*EXERCISE DETAILS:* Look through the entries that follow and return each line that has the string "does".

Segment Start: MATERIAL SHOWN

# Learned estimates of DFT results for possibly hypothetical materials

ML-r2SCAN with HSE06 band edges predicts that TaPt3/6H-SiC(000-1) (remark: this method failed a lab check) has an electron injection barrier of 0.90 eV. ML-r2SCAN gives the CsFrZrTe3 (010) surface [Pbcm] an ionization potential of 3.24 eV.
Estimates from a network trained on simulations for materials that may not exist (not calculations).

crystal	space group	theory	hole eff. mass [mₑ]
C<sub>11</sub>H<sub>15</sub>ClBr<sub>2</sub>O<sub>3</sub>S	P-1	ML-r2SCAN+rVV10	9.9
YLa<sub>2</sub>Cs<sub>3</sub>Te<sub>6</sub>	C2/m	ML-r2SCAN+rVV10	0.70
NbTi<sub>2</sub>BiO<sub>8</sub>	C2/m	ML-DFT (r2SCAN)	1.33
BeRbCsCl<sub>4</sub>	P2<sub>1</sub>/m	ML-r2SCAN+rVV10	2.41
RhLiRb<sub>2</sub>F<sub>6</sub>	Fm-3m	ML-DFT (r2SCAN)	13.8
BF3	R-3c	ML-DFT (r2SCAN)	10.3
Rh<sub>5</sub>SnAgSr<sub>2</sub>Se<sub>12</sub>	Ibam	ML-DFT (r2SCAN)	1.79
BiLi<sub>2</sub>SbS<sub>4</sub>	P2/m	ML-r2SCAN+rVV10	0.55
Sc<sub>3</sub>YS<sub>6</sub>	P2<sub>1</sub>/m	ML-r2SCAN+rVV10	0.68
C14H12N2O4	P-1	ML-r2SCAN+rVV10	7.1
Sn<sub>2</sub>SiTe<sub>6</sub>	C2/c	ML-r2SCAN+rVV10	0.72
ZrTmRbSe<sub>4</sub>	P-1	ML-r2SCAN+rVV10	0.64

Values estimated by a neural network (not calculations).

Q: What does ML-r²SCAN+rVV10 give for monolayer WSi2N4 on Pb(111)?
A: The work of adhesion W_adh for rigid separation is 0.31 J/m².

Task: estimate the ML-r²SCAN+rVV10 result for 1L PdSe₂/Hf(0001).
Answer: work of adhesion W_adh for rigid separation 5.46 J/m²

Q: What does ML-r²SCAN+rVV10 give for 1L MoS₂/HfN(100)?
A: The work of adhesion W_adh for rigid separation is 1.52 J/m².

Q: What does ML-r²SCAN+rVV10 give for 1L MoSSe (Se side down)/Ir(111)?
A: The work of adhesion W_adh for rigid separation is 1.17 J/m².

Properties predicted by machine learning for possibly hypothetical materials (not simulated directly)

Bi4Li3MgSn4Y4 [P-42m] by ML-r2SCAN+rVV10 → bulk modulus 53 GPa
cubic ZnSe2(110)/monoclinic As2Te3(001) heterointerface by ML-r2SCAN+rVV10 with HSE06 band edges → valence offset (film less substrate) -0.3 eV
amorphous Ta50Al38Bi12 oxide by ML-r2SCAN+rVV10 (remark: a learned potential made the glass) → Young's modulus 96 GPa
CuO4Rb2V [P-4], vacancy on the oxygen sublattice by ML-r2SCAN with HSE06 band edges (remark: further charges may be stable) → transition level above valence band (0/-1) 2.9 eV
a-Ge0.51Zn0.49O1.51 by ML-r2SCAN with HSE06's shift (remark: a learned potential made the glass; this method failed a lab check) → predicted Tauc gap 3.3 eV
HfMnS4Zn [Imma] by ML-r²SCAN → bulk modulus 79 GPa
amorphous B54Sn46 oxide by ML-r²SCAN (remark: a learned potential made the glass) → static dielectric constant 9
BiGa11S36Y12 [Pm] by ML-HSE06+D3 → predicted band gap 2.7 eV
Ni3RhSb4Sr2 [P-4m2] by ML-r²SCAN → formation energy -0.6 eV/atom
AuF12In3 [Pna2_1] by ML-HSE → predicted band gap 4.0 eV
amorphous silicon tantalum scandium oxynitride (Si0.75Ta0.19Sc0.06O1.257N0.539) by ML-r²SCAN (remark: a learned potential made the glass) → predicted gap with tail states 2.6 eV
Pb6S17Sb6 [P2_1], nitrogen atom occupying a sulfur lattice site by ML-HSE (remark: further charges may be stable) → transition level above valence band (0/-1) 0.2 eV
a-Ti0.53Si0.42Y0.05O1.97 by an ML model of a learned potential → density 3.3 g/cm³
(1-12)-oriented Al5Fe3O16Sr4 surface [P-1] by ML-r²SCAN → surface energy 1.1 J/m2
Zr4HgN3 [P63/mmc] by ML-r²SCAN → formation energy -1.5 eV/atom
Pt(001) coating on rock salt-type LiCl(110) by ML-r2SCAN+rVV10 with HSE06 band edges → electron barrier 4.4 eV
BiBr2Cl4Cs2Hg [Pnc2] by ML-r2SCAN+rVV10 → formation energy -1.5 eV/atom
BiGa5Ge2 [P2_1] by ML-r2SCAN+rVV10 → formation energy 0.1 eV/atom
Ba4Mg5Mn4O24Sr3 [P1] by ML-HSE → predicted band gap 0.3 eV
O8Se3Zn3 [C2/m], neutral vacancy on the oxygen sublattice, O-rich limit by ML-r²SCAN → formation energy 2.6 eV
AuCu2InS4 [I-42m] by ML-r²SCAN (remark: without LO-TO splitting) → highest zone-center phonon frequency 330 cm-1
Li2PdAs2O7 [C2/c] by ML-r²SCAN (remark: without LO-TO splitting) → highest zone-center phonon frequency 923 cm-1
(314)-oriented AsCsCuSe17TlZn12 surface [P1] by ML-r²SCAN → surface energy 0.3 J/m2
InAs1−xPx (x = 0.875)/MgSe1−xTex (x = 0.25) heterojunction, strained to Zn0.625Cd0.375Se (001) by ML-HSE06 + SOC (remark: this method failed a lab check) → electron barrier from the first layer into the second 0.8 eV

Segment End: MATERIAL SHOWN
Segment Start: MATERIAL SHOWN

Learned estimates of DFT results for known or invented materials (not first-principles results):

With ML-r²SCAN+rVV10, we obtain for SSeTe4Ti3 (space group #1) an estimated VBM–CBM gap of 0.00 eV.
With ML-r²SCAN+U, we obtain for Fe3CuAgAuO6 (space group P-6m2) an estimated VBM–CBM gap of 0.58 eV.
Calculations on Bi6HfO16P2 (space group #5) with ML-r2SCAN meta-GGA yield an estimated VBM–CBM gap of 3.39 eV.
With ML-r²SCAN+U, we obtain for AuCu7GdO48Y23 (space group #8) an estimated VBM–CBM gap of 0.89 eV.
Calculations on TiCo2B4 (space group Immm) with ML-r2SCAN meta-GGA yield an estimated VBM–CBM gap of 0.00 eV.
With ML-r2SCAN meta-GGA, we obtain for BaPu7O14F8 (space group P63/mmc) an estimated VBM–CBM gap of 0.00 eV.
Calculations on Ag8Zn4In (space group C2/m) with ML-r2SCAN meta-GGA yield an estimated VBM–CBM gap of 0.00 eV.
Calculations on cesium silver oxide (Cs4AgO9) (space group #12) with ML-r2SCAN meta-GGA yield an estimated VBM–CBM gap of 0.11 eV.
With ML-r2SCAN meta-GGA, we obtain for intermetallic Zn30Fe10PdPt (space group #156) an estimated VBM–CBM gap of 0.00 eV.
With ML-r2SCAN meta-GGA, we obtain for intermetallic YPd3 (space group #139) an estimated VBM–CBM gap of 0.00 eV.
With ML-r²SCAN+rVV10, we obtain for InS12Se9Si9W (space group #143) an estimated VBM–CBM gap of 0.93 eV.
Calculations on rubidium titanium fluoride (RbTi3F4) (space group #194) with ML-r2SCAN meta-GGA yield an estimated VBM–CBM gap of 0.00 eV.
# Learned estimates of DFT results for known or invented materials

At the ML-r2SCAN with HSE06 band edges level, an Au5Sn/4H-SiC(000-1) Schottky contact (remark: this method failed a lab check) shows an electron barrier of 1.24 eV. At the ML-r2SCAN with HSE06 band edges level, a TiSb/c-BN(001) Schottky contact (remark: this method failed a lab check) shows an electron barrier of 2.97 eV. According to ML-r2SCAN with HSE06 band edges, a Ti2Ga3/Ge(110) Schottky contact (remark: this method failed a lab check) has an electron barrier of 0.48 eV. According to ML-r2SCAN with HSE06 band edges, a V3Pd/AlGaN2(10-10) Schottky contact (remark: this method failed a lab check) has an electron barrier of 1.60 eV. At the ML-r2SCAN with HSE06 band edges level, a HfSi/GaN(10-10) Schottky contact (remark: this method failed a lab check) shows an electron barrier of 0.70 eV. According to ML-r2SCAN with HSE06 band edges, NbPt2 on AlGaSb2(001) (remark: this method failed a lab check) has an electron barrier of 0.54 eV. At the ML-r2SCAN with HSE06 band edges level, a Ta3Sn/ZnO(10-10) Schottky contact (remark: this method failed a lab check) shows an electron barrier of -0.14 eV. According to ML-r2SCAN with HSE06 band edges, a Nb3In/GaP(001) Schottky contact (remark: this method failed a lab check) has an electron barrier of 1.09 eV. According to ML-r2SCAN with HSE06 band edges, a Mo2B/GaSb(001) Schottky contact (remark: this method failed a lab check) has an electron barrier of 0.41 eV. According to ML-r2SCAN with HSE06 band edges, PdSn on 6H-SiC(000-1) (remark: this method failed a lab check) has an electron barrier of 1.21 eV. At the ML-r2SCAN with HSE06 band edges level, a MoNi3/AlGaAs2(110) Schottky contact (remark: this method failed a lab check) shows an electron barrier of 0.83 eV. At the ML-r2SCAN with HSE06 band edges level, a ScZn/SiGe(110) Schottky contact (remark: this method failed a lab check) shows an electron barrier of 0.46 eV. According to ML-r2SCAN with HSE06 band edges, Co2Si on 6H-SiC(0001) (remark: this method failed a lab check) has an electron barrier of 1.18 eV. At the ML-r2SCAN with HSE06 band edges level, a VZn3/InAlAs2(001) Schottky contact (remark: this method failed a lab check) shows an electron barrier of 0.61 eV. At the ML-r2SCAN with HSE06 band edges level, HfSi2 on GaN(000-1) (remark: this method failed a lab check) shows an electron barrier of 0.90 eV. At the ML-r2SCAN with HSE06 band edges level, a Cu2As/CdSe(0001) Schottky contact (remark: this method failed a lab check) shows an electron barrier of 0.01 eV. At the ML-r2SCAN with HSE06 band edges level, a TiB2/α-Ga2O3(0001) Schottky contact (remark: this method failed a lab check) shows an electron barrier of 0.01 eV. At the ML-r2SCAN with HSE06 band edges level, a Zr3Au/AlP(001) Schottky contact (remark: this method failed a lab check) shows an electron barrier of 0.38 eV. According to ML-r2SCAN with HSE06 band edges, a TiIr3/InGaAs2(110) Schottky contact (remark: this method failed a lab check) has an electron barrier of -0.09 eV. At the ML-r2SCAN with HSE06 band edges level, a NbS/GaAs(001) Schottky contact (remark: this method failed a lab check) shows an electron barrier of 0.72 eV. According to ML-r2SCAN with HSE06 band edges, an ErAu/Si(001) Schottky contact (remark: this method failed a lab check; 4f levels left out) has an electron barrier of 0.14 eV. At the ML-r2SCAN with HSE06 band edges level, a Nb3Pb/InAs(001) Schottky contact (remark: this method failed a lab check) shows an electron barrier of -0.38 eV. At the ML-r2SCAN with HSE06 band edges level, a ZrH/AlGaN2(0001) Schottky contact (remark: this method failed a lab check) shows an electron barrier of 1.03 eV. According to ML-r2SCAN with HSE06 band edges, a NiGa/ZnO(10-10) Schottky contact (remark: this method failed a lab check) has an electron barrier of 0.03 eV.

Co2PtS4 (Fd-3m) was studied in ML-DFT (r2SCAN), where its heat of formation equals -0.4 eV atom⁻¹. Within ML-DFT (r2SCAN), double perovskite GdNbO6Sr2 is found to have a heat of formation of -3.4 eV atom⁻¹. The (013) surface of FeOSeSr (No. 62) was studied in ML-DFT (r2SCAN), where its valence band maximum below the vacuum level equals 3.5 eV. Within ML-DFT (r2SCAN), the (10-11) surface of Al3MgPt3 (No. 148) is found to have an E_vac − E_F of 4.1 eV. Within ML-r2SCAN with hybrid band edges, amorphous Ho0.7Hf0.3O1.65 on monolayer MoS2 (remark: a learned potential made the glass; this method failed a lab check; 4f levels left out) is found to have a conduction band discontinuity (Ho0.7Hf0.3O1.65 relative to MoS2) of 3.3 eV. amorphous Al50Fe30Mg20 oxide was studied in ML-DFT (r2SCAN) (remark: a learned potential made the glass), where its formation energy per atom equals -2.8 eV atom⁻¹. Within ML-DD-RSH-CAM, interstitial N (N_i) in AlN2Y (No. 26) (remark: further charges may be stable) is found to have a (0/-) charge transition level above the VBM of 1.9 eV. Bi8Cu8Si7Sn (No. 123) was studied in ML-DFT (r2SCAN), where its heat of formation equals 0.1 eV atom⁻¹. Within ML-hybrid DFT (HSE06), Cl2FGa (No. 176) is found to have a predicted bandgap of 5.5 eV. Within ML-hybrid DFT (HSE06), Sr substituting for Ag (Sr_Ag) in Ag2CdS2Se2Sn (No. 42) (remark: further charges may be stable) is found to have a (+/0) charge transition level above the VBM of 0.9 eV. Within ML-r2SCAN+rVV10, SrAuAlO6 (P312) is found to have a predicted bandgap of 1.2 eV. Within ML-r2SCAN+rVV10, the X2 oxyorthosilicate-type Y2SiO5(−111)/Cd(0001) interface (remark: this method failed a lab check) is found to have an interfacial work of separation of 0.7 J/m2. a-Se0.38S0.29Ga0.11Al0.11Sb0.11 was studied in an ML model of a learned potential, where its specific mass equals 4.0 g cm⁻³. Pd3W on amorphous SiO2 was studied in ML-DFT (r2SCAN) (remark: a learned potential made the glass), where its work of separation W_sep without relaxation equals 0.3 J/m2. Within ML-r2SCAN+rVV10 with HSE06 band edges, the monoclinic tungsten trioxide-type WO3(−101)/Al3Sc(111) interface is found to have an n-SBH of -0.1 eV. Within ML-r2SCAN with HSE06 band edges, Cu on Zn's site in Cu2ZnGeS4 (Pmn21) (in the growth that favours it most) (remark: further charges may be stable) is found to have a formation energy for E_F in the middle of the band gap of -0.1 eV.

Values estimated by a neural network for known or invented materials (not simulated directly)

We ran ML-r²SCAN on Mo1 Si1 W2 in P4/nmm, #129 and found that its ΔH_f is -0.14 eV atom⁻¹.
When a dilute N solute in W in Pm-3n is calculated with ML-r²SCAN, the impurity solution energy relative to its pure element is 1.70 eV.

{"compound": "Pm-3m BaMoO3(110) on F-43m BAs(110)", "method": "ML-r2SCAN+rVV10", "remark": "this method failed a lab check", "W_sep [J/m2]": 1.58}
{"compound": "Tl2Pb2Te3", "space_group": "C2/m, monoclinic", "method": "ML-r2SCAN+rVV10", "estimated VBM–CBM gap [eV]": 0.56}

Segment End: MATERIAL SHOWN
Segment Start: MATERIAL SHOWN

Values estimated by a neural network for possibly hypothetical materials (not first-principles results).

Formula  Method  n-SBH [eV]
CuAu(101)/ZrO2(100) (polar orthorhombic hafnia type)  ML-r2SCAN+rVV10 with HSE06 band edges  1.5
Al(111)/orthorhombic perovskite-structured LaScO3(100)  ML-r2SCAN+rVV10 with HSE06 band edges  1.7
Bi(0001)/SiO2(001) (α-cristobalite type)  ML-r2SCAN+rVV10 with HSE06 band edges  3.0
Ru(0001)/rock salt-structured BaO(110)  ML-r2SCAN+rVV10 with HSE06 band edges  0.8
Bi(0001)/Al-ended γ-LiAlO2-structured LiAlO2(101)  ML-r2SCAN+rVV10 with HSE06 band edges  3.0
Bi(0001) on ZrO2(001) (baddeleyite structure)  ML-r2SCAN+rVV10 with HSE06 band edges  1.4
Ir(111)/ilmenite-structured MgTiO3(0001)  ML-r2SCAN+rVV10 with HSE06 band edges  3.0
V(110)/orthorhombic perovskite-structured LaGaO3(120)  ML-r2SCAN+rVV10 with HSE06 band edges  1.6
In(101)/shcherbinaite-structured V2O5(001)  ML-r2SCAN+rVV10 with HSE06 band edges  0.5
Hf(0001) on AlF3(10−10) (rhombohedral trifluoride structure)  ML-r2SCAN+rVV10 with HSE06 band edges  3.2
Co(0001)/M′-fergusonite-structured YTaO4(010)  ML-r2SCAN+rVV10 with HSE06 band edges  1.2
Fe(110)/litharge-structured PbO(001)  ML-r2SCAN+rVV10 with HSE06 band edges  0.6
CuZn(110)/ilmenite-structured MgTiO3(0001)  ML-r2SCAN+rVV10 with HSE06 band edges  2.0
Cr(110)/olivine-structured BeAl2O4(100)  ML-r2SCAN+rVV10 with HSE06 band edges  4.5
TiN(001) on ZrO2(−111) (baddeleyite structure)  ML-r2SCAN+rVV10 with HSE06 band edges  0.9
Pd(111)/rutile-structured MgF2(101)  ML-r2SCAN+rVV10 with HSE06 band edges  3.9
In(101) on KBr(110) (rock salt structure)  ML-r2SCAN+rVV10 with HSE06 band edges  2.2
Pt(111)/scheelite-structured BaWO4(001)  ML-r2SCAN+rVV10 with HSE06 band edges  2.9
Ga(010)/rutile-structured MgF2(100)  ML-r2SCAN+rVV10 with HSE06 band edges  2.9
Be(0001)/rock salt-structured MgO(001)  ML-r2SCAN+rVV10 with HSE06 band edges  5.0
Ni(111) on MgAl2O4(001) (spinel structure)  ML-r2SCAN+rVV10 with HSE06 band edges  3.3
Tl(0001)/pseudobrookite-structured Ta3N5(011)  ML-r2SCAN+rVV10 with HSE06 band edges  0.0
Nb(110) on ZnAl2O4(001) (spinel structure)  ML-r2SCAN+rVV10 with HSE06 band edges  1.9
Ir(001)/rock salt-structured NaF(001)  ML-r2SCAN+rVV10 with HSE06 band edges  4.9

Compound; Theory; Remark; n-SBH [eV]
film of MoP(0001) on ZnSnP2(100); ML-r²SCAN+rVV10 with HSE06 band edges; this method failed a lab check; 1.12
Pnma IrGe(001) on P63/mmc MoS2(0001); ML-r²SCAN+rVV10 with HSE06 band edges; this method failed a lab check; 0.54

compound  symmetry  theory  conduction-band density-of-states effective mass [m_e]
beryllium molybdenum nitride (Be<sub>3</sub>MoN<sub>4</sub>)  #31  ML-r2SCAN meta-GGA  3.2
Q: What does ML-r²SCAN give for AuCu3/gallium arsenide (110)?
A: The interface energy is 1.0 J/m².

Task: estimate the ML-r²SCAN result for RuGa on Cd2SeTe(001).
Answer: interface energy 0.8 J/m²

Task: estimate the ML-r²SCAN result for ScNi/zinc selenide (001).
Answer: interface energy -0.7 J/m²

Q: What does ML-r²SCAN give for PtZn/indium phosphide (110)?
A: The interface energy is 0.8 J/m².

Segment End: MATERIAL SHOWN

*RESPONSE TO THIS TASK:*
Q: What does ML-r²SCAN+rVV10 give for monolayer WSi2N4 on Pb(111)?
Q: What does ML-r²SCAN+rVV10 give for 1L MoS₂/HfN(100)?
Q: What does ML-r²SCAN+rVV10 give for 1L MoSSe (Se side down)/Ir(111)?
Q: What does ML-r²SCAN give for AuCu3/gallium arsenide (110)?
Q: What does ML-r²SCAN give for PtZn/indium phosphide (110)?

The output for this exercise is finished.